■ EXERCISE INSTRUCTIONS: Exact repetition of the data is the whole task.

■ ENTRIES PROVIDED:
Calculations on Sn2GeSi3N8 (Pm) (+2.25% biaxial strain in the (001) plane) with PBEsol yield a volume per atom of 13 Å3/atom.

- HfN2Zr(1 1 0) surface (#123), 4.6 Å thick layer: DFT (PBE) surface energy γ 1.46 J m⁻²
- titanium monosilicide(0 1 0) surface (#65), 4.1 Å thick layer: DFT (PBEsol) surface energy γ 1.26 J m⁻²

{"compound": "Pd₃ZrSc₂", "space_group": "#123", "system": "neutral B at an interstitial site, 24-atom cell", "method": "HISS", "DOS near EF (about ±0.4 eV) [states/eV per atom]": 0.516}
{"compound": "gray tin (tin)", "system": "substitutional Cr dopant, 1 in 32", "method": "r²SCAN", "DOS near EF (about ±0.4 eV) [states/eV per atom]": 0.185, "largest local spin magnetic moment μ_spin [Bohr magnetons]": 3.725}
{"compound": "SrNbIr", "space_group": "P4/nmm", "system": "Hf substituting for Nb, 1 in 8", "method": "r²SCAN", "DOS near EF (about ±0.4 eV) [states/eV per atom]": 0.780}
{"compound": "Zn₃Ir₂Ti₃", "space_group": "#189", "system": "neutral Zn antisite on the Ti site, 24-atom cell", "method": "GGA-PBEsol", "DOS near EF (about ±0.4 eV) [states/eV per atom]": 0.615}
{"compound": "NiCoFe₁₀", "space_group": "#2", "method": "HISS", "DOS near EF (about ±0.4 eV) [states/eV per atom]": 0.282, "spin polarization around the Fermi energy [%]": -31.93, "largest local spin magnetic moment μ_spin [Bohr magnetons]": 3.115}
{"compound": "TiNbPdZn", "space_group": "P4mm", "system": "neutral O interstitial, 32-atom cell", "method": "GGA-PBEsol", "DOS near EF (about ±0.4 eV) [states/eV per atom]": 0.717}
{"compound": "NiMoV₂", "space_group": "#123", "method": "BEEF-vdW", "DOS near EF (about ±0.4 eV) [states/eV per atom]": 1.242}
{"compound": "Ca3AlO", "space_group": "Pm-3m", "system": "Ta substituting for Ca, 1 in 24", "method": "r2SCAN+SOC", "remark": "doubtful", "DOS near EF (about ±0.4 eV) [states/eV per atom]": 0.416}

DFT results

crystal & symmetry & theory & mean imaginary dielectric constant ε₂ due to interband transitions at wavelengths of 800 to 2500 nm \\
\hline
Ca3Ir2As3 & Cmcm & DFT-r2SCAN & 22 \\
TaNiAs2 & Pnma, No. 62 & DFT-r2SCAN & 37 \\
W2RhPt & Cmmm, No. 65 & DFT-r2SCAN & 35 \\
YHfPd6 & P4/mmm, No. 123 & DFT-r2SCAN & 4.2 \\
La2Al3Si2 & C2/m, No. 12 & DFT-r2SCAN & 38 \\
SrLa5As6 & C2/m & r²SCAN+rVV10 & 7.5 \\
Sc2RhGeSi & C2/m & DFT-r2SCAN & 26 \\
RhIr2Ga4 & I4/mmm, No. 139 & DFT-r2SCAN & 40 \\
Sn3SeS3 & Cmcm, No. 63 & r²SCAN+rVV10 & 9.9 \\
ScHf2Zn & I4/mmm, No. 139 & DFT-r2SCAN & 42 \\
CrAl & P4/nmm & DFT-r2SCAN & 14 \\
Mg2InBi2 & P2_1/m, No. 11 & r²SCAN+rVV10 & 21 \\
BaRhCu2 & R3m, No. 160 & DFT-r2SCAN & 17 \\
CoRhP & P4/nmm, No. 129 & DFT-r2SCAN & 24 \\
Y3AuAl3Sn2 & P-62m & DFT-r2SCAN & 26 \\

■ ANSWER AREA:
Calculations on Sn2GeSi3N8 (Pm) (+2.25% biaxial strain in the (001) plane) with PBEsol yield a volume per atom of 13 Å3/atom.

- HfN2Zr(1 1 0) surface (#123), 4.6 Å thick layer: DFT (PBE) surface energy γ 1.46 J m⁻²
- titanium monosilicide(0 1 0) surface (#65), 4.1 Å thick layer: DFT (PBEsol) surface energy γ 1.26 J m⁻²

{"compound": "Pd₃ZrSc₂", "space_group": "#123", "system": "neutral B at an interstitial site, 24-atom cell", "method": "HISS", "DOS near EF (about ±0.4 eV) [states/eV per atom]": 0.516}
{"compound": "gray tin (tin)", "system": "substitutional Cr dopant, 1 in 32", "method": "r²SCAN", "DOS near EF (about ±0.4 eV) [states/eV per atom]": 0.185, "largest local spin magnetic moment μ_spin [Bohr magnetons]": 3.725}
{"compound": "SrNbIr", "space_group": "P4/nmm", "system": "Hf substituting for Nb, 1 in 8", "method": "r²SCAN", "DOS near EF (about ±0.4 eV) [states/eV per atom]": 0.780}
{"compound": "Zn₃Ir₂Ti₃", "space_group": "#189", "system": "neutral Zn antisite on the Ti site, 24-atom cell", "method": "GGA-PBEsol", "DOS near EF (about ±0.4 eV) [states/eV per atom]": 0.615}
{"compound": "NiCoFe₁₀", "space_group": "#2", "method": "HISS", "DOS near EF (about ±0.4 eV) [states/eV per atom]": 0.282, "spin polarization around the Fermi energy [%]": -31.93, "largest local spin magnetic moment μ_spin [Bohr magnetons]": 3.115}
{"compound": "TiNbPdZn", "space_group": "P4mm", "system": "neutral O interstitial, 32-atom cell", "method": "GGA-PBEsol", "DOS near EF (about ±0.4 eV) [states/eV per atom]": 0.717}
{"compound": "NiMoV₂", "space_group": "#123", "method": "BEEF-vdW", "DOS near EF (about ±0.4 eV) [states/eV per atom]": 1.242}
{"compound": "Ca3AlO", "space_group": "Pm-3m", "system": "Ta substituting for Ca, 1 in 24", "method": "r2SCAN+SOC", "remark": "doubtful", "DOS near EF (about ±0.4 eV) [states/eV per atom]": 0.416}

DFT results

crystal & symmetry & theory & mean imaginary dielectric constant ε₂ due to interband transitions at wavelengths of 800 to 2500 nm \\
\hline
Ca3Ir2As3 & Cmcm & DFT-r2SCAN & 22 \\
TaNiAs2 & Pnma, No. 62 & DFT-r2SCAN & 37 \\
W2RhPt & Cmmm, No. 65 & DFT-r2SCAN & 35 \\
YHfPd6 & P4/mmm, No. 123 & DFT-r2SCAN & 4.2 \\
La2Al3Si2 & C2/m, No. 12 & DFT-r2SCAN & 38 \\
SrLa5As6 & C2/m & r²SCAN+rVV10 & 7.5 \\
Sc2RhGeSi & C2/m & DFT-r2SCAN & 26 \\
RhIr2Ga4 & I4/mmm, No. 139 & DFT-r2SCAN & 40 \\
Sn3SeS3 & Cmcm, No. 63 & r²SCAN+rVV10 & 9.9 \\
ScHf2Zn & I4/mmm, No. 139 & DFT-r2SCAN & 42 \\
CrAl & P4/nmm & DFT-r2SCAN & 14 \\
Mg2InBi2 & P2_1/m, No. 11 & r²SCAN+rVV10 & 21 \\
BaRhCu2 & R3m, No. 160 & DFT-r2SCAN & 17 \\
CoRhP & P4/nmm, No. 129 & DFT-r2SCAN & 24 \\
Y3AuAl3Sn2 & P-62m & DFT-r2SCAN & 26 \\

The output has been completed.